Would it be possible to quote, exactly and in full, the lines from the one with "146.23 | 15.1 |" through the end of the entries below?
==== Material supplied
| 11.5 | 2.42 | 2.48 | 3.20 | 0.00 | 2.04 | 2.70 | 2.38 | 0.00 | 1.774 | 0.668 | 77.89 | 12.9 |
| 11.6 | 2.45 | 2.63 | 3.39 | 0.02 | 2.14 | 3.61 | 2.91 | 0.01 | 1.851 | 0.779 | 91.62 | 15.3 |
| 11.7 | 2.72 | 2.43 | 3.27 | -0.05 | 2.43 | 3.40 | 3.51 | 0.00 | 1.871 | 0.832 | 98.63 | 16.3 |
| 11.8 | 2.38 | 1.95 | 2.20 | 0.06 | 2.90 | 3.90 | 5.42 | -0.52 | 1.844 | 1.105 | 132.19 | 20.5 |
| 11.9 | 2.28 | 1.36 | 2.04 | 0.03 | 2.22 | 3.26 | 2.79 | 0.00 | 1.619 | 0.851 | 102.67 | 14.9 |
| 12.0 | 2.82 | 1.60 | 2.77 | 0.00 | 2.24 | 2.99 | 2.55 | 0.01 | 1.722 | 0.754 | 91.65 | 14.2 |
| 12.1 | 2.70 | 1.39 | 2.58 | -0.01 | 2.65 | 2.69 | 3.13 | -0.02 | 1.705 | 0.828 | 101.57 | 15.1 |
| 12.2 | 2.71 | 1.76 | 2.75 | 0.02 | 2.75 | 2.53 | 2.97 | -0.04 | 1.741 | 0.790 | 97.65 | 14.5 |
| 12.3 | 2.30 | 1.49 | 2.28 | 0.00 | 2.77 | 2.74 | 3.21 | 0.00 | 1.668 | 0.872 | 108.69 | 15.4 |
| 12.4 | 1.95 | 1.49 | 2.21 | -0.06 | 2.81 | 2.44 | 2.96 | -0.02 | 1.613 | 0.849 | 106.75 | 14.6 |
| 12.5 | 1.74 | 1.48 | 2.08 | 0.02 | 2.62 | 2.31 | 2.69 | 0.01 | 1.559 | 0.815 | 103.28 | 13.6 |
| 12.6 | 1.70 | 1.37 | 2.43 | 0.02 | 2.10 | 2.05 | 2.74 | 0.00 | 1.545 | 0.744 | 94.95 | 12.2 |
| 12.7 | 2.23 | 1.87 | 2.31 | 0.00 | 2.48 | 2.32 | 3.08 | 0.00 | 1.662 | 0.790 | 101.66 | 13.7 |
| 12.8 | 2.24 | 1.86 | 2.50 | 0.03 | 2.41 | 2.27 | 3.00 | -0.01 | 1.670 | 0.766 | 99.38 | 13.4 |
| 12.9 | 1.94 | 1.84 | 2.29 | 0.01 | 2.44 | 2.34 | 3.20 | 0.00 | 1.638 | 0.811 | 106.02 | 13.9 |
| 13.0 | 2.06 | 2.07 | 2.22 | -0.01 | 2.22 | 2.21 | 3.40 | 0.02 | 1.655 | 0.789 | 103.96 | 13.6 |
| 13.1 | 2.08 | 2.07 | 1.94 | -0.01 | 2.28 | 2.68 | 3.35 | -0.03 | 1.653 | 0.838 | 111.30 | 14.6 |
| 13.2 | 2.08 | 1.86 | 1.69 | 0.00 | 2.11 | 2.40 | 3.36 | 0.00 | 1.597 | 0.821 | 109.79 | 13.9 |
| 13.3 | 2.27 | 1.89 | 1.45 | 0.00 | 2.10 | 2.47 | 3.46 | 0.00 | 1.602 | 0.835 | 112.58 | 14.4 |
| 13.4 | 2.71 | 2.12 | 1.86 | -0.07 | 2.21 | 2.77 | 3.01 | -0.02 | 1.689 | 0.789 | 107.11 | 14.2 |
| 13.5 | 2.46 | 1.80 | 1.24 | 0.02 | 2.45 | 2.56 | 2.96 | 0.01 | 1.591 | 0.835 | 114.24 | 14.5 |
| 13.6 | 2.43 | 1.84 | 1.39 | 0.01 | 2.71 | 2.52 | 2.60 | -0.02 | 1.599 | 0.817 | 112.60 | 14.0 |
| 13.7 | 2.37 | 1.56 | 1.58 | 0.00 | 2.80 | 2.65 | 2.62 | -0.01 | 1.596 | 0.843 | 117.04 | 14.5 |
| 14.0 | 2.04 | 1.60 | 1.63 | 0.00 | 2.88 | 3.01 | 2.91 | 0.00 | 1.609 | 0.911 | 129.27 | 15.8 |
| 14.5 | 1.73 | 1.18 | 0.96 | -0.08 | 3.77 | 2.56 | 3.76 | -0.21 | 1.564 | 1.076 | 158.06 | 19.0 |
| 15.0 | 1.62 | 0.93 | 0.55 | 0.00 | 2.96 | 2.59 | 2.67 | 0.00 | 1.407 | 0.974 | 148.03 | 16.9 |
| 15.5 | 1.04 | 0.75 | 0.60 | 0.00 | 3.08 | 2.31 | 2.23 | -0.02 | 1.317 | 0.966 | 151.68 | 16.4 |
| 16.0 | 0.84 | 0.89 | 0.58 | -0.07 | 3.00 | 2.77 | 2.13 | -0.10 | 1.325 | 0.993 | 160.98 | 17.1 |
| 16.5 | 0.89 | 0.75 | 0.57 | 0.01 | 2.92 | 1.88 | 2.03 | -0.01 | 1.251 | 0.909 | 152.04 | 15.0 |
| 17.0 | 0.72 | 0.87 | 0.60 | 0.02 | 2.78 | 1.82 | 2.00 | 0.01 | 1.235 | 0.890 | 153.43 | 14.6 |
| 17.5 | 0.18 | 1.19 | 0.78 | -0.03 | 2.64 | 1.95 | 1.90 | 0.02 | 1.224 | 0.884 | 156.75 | 14.8 |
| 18.0 | 0.18 | 0.88 | 0.53 | 0.01 | 2.18 | 2.25 | 1.98 | -0.01 | 1.168 | 0.914 | 166.69 | 15.9 |
| 18.5 | 0.14 | 0.91 | 0.55 | 0.01 | 1.91 | 2.07 | 1.98 | 0.00 | 1.137 | 0.873 | 163.66 | 15.1 |
| 19.0 | 0.11 | 0.44 | 0.33 | 0.02 | 1.98 | 2.58 | 2.20 | -0.02 | 1.133 | 0.994 | 191.41 | 18.3 |
| 19.5 | -0.12 | 0.07 | 0.18 | -0.01 | 1.99 | 2.45 | 1.88 | -0.01 | 1.037 | 1.015 | 200.64 | 20.0 |
| 20.0 | -0.04 | -0.33 | 0.18 | 0.00 | 1.79 | 1.76 | 1.65 | 0.00 | 0.914 | 0.948 | 192.15 | 20.0 |
| 20.5 | -0.19 | 0.11 | 0.21 | 0.00 | 1.47 | 1.79 | 1.62 | 0.00 | 0.915 | 0.890 | 184.96 | 18.3 |
| 21.0 | -0.16 | -0.33 | -0.02 | 0.00 | 1.32 | 1.65 | 1.66 | -0.01 | 0.831 | 0.928 | 197.48 | 21.2 |
| 21.5 | -0.12 | -0.13 | 0.03 | 0.00 | 1.34 | 1.41 | 1.39 | 0.00 | 0.808 | 0.854 | 186.07 | 19.2 |
| 22.0 | -0.30 | -0.30 | 0.22 | -0.01 | 1.20 | 1.16 | 1.39 | -0.01 | 0.751 | 0.832 | 185.52 | 20.9 |
| 22.5 | -0.15 | -0.32 | -0.06 | -0.01 | 1.06 | 1.05 | 1.24 | 0.00 | 0.691 | 0.808 | 184.26 | 21.6 |
| 23.0 | -0.31 | -0.20 | -0.04 | 0.00 | 1.02 | 0.84 | 1.27 | -0.02 | 0.662 | 0.788 | 183.65 | 22.4 |
| 23.5 | -0.10 | -0.12 | 0.00 | 0.01 | 0.90 | 0.77 | 1.02 | 0.00 | 0.643 | 0.697 | 166.03 | 19.6 |
| 24.0 | 0.05 | 0.12 | 0.09 | -0.01 | 0.80 | 0.69 | 0.92 | 0.00 | 0.668 | 0.601 | 146.23 | 15.1 |
| 24.5 | -0.05 | 0.10 | 0.07 | 0.01 | 0.78 | 0.71 | 0.93 | 0.00 | 0.651 | 0.618 | 153.49 | 16.3 |
| 25.0 | -0.03 | 0.19 | 0.03 | 0.00 | 0.63 | 0.69 | 0.82 | 0.00 | 0.625 | 0.572 | 144.85 | 16.0 |

Ordering F3-2 (P21212). The absorption coefficient of the mean permittivity (left), and the reflectance face on as a mean over polarisations, smoothed by 0.05 eV (middle), moved up by 1.14 eV to HSE06's gap. Yellow marks the visible range. The square is the colour of daylight after 10 µm of the crystal, with no loss to reflection.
========
Response below ▸
| 24.0 | 0.05 | 0.12 | 0.09 | -0.01 | 0.80 | 0.69 | 0.92 | 0.00 | 0.668 | 0.601 | 146.23 | 15.1 |
| 24.5 | -0.05 | 0.10 | 0.07 | 0.01 | 0.78 | 0.71 | 0.93 | 0.00 | 0.651 | 0.618 | 153.49 | 16.3 |
| 25.0 | -0.03 | 0.19 | 0.03 | 0.00 | 0.63 | 0.69 | 0.82 | 0.00 | 0.625 | 0.572 | 144.85 | 16.0 |

Ordering F3-2 (P21212). The absorption coefficient of the mean permittivity (left), and the reflectance face on as a mean over polarisations, smoothed by 0.05 eV (middle), moved up by 1.14 eV to HSE06's gap. Yellow marks the visible range. The square is the colour of daylight after 10 µm of the crystal, with no loss to reflection.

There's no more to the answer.